--- ACTIVITY ---
From the entries below, tally how many lines contain "doubtful" and report only that figure.

--- RECORDS ---
First-principles data

Compound & Space group & Case & Functional & Remark & Result \\
\hline
Sr3Mg2 & P4/mmm & neutral Sr vacancy (site 3 of 4), 40-atom cell & PBEsol & - & N(E) within ~0.4 eV of E$_{F}$ 1.043 states/eV per atom \\
Mg7In & Fm-3m & - & HSE06 & doubtful & N(E) within ~0.4 eV of E$_{F}$ 0.360 states/eV per atom \\
WCr & Pm-3m & V substituting for W, 25% V & mBEEF & - & N(E) within ~0.4 eV of E$_{F}$ 0.538 states/eV per atom \\
Fe$_{3}$B$_{4}$ & Immm & - & HSE06 & - & N(E) within ~0.4 eV of E$_{F}$ 0.197 states/eV per atom; spin polarization near the Fermi level -42.88 %; largest on-site spin moment 3.333 Bohr magnetons \\
fluorite-type Sn$_{2}$Pt & - & gold-on-tin substitution, 1 in 16 & r2SCAN & - & N(E) within ~0.4 eV of E$_{F}$ 0.325 states/eV per atom \\
Cu$_{3}$Ag$_{2}$Co$_{3}$ & Cm & neutral copper vacancy defect (next to 3 Ag, 5 Co and 4 Cu), 24-atom cell & PBEsol & - & N(E) within ~0.4 eV of E$_{F}$ 1.103 states/eV per atom; spin polarization near the Fermi level -68.96 %; total spin magnetic moment of the cell 15.03 Bohr magnetons; largest on-site spin moment 1.715 Bohr magnetons \\
Ni$_{5}$Pt$_{5}$Co$_{2}$ & C2/m & gallium-on-platinum substitution (next to 8 Ni and 4 Pt), 1 in 15 & r2SCAN & - & N(E) within ~0.4 eV of E$_{F}$ 0.910 states/eV per atom; spin polarization near the Fermi level -60.95 %; total spin magnetic moment of the cell 28.75 Bohr magnetons; largest on-site spin moment 2.153 Bohr magnetons \\
infinite-layer CuSrO$_{2}$ & - & yttrium-on-strontium substitution, 1 in 8 & PBEsol & - & N(E) within ~0.4 eV of E$_{F}$ 0.172 states/eV per atom \\
A15 IrNb$_{3}$ & - & - & vdW-DF2 & - & N(E) within ~0.4 eV of E$_{F}$ 0.899 states/eV per atom \\
Al$_{5}$Ni$_{4}$Co$_{3}$Ti$_{2}$ & P4mm & lithium-on-nickel substitution (site 3 of 4), 12.5% Li & BEEF-vdW & - & N(E) within ~0.4 eV of E$_{F}$ 0.723 states/eV per atom \\
Sn$_{12}$ScLa$_{3}$ & P4/mmm & neutral nitrogen interstitial, 32-atom cell & AM05 & doubtful & N(E) within ~0.4 eV of E$_{F}$ 0.523 states/eV per atom \\
Nb$_{3}$CoS$_{6}$ & P6$_{3}$22 & antimony-on-niobium substitution (site 1 of 2), 1 in 12 & r2SCAN & doubtful: a missing or small moment may come from starting with too little spin, or none & N(E) within ~0.4 eV of E$_{F}$ 0.453 states/eV per atom \\
GaRhIrTi & I$\bar{4}$m2 & tungsten-on-titanium substitution, 1 in 8 & PBEsol & - & N(E) within ~0.4 eV of E$_{F}$ 0.370 states/eV per atom \\
InZnRhIr & P$\bar{4}$3m & - & r2SCAN & doubtful & N(E) within ~0.4 eV of E$_{F}$ 0.328 states/eV per atom \\
Ge7SiC4 & P3m1 & neutral Si-on-Ge antisite (site 5 of 7), 36-atom cell & r2SCAN & - & N(E) within ~0.4 eV of E$_{F}$ 0.173 states/eV per atom \\
La2ScPt2 & P4/mbm & - & PBEsol & - & N(E) within ~0.4 eV of E$_{F}$ 1.018 states/eV per atom \\
BaSrPt & P3m1 & neutral Sr vacancy, 27-atom cell & HSE06 & - & N(E) within ~0.4 eV of E$_{F}$ 0.428 states/eV per atom \\
CoRuLaB$_{2}$ & I$\bar{4}$m2 & - & BLYP & - & N(E) within ~0.4 eV of E$_{F}$ 0.473 states/eV per atom \\
Ni$_{3}$RuLa$_{2}$Si$_{4}$ & P$\bar{4}$m2 & copper-on-nickel substitution (4-fold site), 16.7% Cu & HSE06 & - & N(E) within ~0.4 eV of E$_{F}$ 0.388 states/eV per atom \\
InMgLi$_{2}$ & Fm$\bar{3}$m & - & AM05 & - & N(E) within ~0.4 eV of E$_{F}$ 0.296 states/eV per atom \\
CoAgCu3 & I4mm & - & r2SCAN+rVV10 & - & N(E) within ~0.4 eV of E$_{F}$ 0.452 states/eV per atom; spin polarization near the Fermi level -42.54 %; largest on-site spin moment 1.940 Bohr magnetons \\
Ni$_{2}$Ti$_{3}$Si$_{4}$ & C2/m & iron-on-nickel substitution, 1 in 8 & HSE06 & - & N(E) within ~0.4 eV of E$_{F}$ 0.358 states/eV per atom \\
Cu$_{2}$CaO$_{3}$ & Pmmn & lithium-on-calcium substitution, 1 in 8 & PBEsol & - & N(E) within ~0.4 eV of E$_{F}$ 0.262 states/eV per atom \\
TlNi$_{2}$Se$_{2}$ & I4/mmm & neutral selenium on the thallium site, 25-atom cell & LDA & - & N(E) within ~0.4 eV of E$_{F}$ 0.918 states/eV per atom \\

--- RESPONSE TO THIS EXERCISE ---
4